### Aim of the task:
Copy out exactly the lines below that run from the one holding "Calculations on Na2AuBi" to the one holding "of 247.1 GPa.", keeping both of those lines and no others.

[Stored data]
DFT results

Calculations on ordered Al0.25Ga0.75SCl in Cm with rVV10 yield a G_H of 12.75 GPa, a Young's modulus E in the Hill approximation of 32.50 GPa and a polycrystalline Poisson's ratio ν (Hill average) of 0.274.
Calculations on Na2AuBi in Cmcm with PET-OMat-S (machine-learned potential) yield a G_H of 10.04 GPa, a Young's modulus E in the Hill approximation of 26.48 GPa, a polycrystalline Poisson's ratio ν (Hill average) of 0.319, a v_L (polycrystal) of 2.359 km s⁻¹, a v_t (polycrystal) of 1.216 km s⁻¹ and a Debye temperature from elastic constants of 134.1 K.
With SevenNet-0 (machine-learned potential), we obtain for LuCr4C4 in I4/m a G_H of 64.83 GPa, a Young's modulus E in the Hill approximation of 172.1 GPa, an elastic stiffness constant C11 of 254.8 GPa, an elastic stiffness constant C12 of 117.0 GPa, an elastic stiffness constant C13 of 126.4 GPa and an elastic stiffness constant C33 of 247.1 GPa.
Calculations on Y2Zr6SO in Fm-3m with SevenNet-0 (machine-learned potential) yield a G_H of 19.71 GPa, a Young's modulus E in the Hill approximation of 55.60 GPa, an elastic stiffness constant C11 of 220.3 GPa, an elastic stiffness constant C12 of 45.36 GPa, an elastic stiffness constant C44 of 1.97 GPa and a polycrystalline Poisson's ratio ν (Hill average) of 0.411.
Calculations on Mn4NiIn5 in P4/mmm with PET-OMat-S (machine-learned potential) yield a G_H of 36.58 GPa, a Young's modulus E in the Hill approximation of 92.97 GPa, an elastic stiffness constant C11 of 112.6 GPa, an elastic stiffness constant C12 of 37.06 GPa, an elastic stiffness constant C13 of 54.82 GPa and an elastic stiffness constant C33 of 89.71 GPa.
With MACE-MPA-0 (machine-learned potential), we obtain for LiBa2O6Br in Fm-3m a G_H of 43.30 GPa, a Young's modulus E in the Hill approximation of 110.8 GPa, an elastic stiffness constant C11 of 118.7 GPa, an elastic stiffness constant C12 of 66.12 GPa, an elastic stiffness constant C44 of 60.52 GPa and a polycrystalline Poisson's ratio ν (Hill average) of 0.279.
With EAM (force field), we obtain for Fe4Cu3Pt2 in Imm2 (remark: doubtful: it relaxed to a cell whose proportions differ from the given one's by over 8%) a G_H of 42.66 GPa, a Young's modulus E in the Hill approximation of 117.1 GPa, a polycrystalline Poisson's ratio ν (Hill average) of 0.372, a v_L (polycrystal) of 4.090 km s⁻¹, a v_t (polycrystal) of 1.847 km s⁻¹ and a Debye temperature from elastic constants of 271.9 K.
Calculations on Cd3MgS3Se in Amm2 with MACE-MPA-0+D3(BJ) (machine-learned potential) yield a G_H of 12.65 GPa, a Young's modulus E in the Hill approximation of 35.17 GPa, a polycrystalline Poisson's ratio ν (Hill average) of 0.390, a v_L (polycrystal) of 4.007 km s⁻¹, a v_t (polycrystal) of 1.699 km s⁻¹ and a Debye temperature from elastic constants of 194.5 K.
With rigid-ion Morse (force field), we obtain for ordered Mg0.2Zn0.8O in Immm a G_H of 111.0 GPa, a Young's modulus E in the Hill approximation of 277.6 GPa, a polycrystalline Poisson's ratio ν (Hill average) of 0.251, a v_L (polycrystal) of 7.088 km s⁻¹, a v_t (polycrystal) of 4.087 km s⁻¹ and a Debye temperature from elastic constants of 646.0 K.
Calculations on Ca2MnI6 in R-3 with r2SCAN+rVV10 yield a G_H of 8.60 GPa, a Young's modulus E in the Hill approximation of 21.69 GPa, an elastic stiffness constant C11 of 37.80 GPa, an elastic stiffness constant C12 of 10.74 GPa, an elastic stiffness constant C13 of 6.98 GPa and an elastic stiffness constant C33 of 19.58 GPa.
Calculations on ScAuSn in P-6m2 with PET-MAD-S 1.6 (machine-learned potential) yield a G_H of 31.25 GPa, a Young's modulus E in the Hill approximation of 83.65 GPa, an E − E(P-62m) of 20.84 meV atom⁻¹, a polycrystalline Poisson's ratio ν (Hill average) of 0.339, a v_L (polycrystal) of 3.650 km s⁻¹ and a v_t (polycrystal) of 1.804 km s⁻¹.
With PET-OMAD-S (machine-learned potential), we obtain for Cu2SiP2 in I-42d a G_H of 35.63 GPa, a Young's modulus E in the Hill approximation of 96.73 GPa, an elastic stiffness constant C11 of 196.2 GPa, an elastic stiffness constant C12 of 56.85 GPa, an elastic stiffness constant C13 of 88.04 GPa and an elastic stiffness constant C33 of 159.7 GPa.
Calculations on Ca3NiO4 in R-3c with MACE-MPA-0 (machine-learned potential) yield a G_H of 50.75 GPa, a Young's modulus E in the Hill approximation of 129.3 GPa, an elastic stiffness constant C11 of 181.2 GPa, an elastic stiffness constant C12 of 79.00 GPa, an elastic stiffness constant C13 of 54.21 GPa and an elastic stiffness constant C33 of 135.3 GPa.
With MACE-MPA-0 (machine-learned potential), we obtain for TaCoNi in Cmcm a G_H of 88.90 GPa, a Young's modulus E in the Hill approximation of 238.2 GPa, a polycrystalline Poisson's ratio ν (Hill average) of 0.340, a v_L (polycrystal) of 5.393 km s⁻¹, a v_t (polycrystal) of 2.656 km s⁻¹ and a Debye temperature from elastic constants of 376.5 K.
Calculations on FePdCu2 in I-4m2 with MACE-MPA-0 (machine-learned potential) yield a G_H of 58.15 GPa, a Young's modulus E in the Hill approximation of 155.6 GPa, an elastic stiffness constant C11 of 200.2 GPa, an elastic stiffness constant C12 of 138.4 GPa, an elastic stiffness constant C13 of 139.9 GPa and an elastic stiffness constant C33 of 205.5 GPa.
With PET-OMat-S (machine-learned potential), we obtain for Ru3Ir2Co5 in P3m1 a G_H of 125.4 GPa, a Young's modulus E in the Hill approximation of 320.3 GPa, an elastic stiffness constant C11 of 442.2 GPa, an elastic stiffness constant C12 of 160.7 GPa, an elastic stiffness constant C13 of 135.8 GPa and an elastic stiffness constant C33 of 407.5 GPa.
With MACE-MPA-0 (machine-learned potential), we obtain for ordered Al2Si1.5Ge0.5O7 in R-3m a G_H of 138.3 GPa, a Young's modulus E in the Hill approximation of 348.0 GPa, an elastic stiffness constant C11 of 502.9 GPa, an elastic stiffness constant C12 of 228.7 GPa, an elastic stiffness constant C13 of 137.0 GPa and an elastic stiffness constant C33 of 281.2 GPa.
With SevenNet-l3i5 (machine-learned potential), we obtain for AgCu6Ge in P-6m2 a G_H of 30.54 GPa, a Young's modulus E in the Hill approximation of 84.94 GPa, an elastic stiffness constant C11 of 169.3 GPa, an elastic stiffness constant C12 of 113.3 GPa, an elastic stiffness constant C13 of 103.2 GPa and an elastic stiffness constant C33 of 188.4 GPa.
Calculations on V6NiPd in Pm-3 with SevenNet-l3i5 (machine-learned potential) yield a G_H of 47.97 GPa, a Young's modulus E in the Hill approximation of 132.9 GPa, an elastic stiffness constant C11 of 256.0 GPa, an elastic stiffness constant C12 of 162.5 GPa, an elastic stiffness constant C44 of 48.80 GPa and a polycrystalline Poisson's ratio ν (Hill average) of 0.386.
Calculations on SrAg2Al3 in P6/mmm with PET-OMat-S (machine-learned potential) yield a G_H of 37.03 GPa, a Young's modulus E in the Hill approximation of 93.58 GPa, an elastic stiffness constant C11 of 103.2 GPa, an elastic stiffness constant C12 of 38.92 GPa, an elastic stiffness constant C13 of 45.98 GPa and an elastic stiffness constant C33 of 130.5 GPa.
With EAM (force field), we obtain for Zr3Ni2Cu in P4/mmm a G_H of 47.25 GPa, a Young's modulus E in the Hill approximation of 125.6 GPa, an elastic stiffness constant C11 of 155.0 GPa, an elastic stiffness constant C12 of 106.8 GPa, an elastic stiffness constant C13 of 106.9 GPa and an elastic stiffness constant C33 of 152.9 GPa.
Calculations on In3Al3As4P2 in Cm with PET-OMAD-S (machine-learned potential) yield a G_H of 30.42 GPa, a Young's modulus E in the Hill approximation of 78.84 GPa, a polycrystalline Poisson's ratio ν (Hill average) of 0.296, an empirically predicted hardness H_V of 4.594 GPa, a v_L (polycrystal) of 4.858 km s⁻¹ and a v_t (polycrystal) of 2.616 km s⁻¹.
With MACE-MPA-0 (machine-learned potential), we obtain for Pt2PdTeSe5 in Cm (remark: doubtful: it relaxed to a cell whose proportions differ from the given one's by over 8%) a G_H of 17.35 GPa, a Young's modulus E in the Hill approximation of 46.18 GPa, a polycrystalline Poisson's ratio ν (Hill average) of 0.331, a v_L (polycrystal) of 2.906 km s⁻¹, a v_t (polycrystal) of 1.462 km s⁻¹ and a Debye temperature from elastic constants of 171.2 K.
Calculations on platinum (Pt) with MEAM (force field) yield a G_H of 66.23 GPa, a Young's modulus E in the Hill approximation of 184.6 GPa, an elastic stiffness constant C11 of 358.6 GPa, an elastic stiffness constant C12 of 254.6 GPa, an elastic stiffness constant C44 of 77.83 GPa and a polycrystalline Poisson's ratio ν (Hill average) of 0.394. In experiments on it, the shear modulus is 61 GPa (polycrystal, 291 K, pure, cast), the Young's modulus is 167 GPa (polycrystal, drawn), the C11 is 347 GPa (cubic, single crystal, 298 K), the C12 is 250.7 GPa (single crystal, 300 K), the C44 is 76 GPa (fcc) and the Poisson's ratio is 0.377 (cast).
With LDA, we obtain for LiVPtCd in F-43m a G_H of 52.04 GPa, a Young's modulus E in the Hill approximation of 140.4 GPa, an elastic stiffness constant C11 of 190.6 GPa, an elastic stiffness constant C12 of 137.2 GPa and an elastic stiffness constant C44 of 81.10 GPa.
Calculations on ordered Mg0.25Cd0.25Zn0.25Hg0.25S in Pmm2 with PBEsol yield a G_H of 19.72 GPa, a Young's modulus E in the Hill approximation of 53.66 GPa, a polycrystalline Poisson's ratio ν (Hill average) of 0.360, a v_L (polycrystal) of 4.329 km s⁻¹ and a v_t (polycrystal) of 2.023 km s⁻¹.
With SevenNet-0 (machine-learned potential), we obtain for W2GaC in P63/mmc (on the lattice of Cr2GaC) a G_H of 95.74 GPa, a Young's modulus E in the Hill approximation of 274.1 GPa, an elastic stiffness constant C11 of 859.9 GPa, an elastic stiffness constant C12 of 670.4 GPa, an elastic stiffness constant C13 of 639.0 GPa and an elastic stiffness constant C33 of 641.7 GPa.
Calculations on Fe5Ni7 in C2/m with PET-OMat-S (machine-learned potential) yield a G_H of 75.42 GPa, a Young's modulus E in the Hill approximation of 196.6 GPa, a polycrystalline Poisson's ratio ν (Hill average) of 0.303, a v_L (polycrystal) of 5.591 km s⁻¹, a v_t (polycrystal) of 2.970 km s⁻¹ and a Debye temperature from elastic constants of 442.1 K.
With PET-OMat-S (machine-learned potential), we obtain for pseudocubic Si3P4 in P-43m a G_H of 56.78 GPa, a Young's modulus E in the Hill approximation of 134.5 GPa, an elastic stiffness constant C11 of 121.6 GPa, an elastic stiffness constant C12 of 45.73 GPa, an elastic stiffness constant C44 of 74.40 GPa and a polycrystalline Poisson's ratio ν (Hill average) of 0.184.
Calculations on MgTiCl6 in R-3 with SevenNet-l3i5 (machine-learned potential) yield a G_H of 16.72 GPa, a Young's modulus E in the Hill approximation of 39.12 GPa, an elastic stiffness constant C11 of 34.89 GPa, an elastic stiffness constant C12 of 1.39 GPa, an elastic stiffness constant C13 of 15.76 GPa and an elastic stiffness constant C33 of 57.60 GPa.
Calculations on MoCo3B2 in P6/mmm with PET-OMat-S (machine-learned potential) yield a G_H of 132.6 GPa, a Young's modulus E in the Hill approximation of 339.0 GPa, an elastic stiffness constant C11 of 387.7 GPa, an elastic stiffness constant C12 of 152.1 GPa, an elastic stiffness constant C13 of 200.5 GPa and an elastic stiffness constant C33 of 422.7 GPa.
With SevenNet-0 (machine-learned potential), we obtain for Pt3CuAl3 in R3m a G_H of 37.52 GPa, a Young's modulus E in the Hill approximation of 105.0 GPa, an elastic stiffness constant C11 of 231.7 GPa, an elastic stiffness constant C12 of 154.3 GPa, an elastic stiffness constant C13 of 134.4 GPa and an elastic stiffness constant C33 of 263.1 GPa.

* * *

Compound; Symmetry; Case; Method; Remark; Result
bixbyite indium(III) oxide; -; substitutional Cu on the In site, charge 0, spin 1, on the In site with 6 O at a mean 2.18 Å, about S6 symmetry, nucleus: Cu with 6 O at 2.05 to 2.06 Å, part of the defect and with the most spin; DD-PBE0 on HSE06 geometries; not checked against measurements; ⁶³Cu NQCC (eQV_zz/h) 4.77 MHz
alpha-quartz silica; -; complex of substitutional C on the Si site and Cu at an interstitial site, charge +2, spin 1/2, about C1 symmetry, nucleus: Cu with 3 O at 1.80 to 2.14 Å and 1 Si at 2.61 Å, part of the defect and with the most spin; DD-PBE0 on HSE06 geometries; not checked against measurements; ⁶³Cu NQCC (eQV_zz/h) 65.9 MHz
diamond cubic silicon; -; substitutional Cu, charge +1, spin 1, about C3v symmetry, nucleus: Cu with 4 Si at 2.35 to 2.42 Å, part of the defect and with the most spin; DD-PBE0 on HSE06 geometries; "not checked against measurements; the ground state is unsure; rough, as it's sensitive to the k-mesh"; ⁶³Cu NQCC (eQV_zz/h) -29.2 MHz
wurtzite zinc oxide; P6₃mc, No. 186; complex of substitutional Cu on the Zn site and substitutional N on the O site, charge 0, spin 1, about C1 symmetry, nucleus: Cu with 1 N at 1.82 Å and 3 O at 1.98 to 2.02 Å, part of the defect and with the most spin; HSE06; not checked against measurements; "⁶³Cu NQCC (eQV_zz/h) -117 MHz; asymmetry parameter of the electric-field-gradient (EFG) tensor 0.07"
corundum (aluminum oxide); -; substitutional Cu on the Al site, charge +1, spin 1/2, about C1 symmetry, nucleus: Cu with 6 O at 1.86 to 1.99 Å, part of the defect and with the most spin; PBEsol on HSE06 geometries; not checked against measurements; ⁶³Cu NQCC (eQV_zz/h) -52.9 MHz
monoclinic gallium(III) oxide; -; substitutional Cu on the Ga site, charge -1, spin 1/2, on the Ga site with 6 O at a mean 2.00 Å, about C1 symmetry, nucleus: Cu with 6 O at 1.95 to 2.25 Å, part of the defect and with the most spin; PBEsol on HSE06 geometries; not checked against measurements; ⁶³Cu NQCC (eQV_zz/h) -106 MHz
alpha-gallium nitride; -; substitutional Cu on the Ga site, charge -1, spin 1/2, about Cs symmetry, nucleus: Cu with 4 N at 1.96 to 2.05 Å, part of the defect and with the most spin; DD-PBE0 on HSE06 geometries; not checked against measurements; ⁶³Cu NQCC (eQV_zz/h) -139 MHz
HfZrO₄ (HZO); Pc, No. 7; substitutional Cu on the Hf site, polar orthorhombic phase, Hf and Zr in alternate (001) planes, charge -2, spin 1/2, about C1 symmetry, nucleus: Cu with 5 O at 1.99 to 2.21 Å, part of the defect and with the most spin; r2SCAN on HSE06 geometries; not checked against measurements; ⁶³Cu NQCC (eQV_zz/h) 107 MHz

### Answer:
Calculations on Na2AuBi in Cmcm with PET-OMat-S (machine-learned potential) yield a G_H of 10.04 GPa, a Young's modulus E in the Hill approximation of 26.48 GPa, a polycrystalline Poisson's ratio ν (Hill average) of 0.319, a v_L (polycrystal) of 2.359 km s⁻¹, a v_t (polycrystal) of 1.216 km s⁻¹ and a Debye temperature from elastic constants of 134.1 K.
With SevenNet-0 (machine-learned potential), we obtain for LuCr4C4 in I4/m a G_H of 64.83 GPa, a Young's modulus E in the Hill approximation of 172.1 GPa, an elastic stiffness constant C11 of 254.8 GPa, an elastic stiffness constant C12 of 117.0 GPa, an elastic stiffness constant C13 of 126.4 GPa and an elastic stiffness constant C33 of 247.1 GPa.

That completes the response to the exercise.